Look through the records below for the line with "Answer: Fermi-level DOS per atom 0.376" and the line with "Q: What does RPBE", then return those lines and all lines between, exactly.

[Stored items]

--------------------------------------------------

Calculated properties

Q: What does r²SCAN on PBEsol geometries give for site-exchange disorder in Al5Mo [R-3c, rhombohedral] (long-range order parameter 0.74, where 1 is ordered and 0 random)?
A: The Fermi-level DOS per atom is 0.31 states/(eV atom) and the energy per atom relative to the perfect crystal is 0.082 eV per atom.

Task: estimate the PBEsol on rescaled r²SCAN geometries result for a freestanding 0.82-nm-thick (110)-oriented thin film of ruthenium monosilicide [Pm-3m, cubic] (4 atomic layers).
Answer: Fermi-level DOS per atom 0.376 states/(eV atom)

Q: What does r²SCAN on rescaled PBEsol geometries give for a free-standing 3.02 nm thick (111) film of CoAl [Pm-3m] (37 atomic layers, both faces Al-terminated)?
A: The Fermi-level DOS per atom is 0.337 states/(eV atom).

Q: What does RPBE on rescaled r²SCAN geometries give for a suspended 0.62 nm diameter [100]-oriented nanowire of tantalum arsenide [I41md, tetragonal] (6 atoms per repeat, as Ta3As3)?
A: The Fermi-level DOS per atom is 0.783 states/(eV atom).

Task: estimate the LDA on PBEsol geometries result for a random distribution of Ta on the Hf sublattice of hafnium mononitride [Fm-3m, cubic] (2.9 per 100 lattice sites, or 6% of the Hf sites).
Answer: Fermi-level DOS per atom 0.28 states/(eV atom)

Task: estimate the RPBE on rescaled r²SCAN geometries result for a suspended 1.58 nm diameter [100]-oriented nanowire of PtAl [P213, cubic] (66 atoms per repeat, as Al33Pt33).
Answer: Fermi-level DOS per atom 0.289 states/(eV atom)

--------------------------------------------------

• Exercise response
Answer: Fermi-level DOS per atom 0.376 states/(eV atom)

Q: What does r²SCAN on rescaled PBEsol geometries give for a free-standing 3.02 nm thick (111) film of CoAl [Pm-3m] (37 atomic layers, both faces Al-terminated)?
A: The Fermi-level DOS per atom is 0.337 states/(eV atom).

Q: What does RPBE on rescaled r²SCAN geometries give for a suspended 0.62 nm diameter [100]-oriented nanowire of tantalum arsenide [I41md, tetragonal] (6 atoms per repeat, as Ta3As3)?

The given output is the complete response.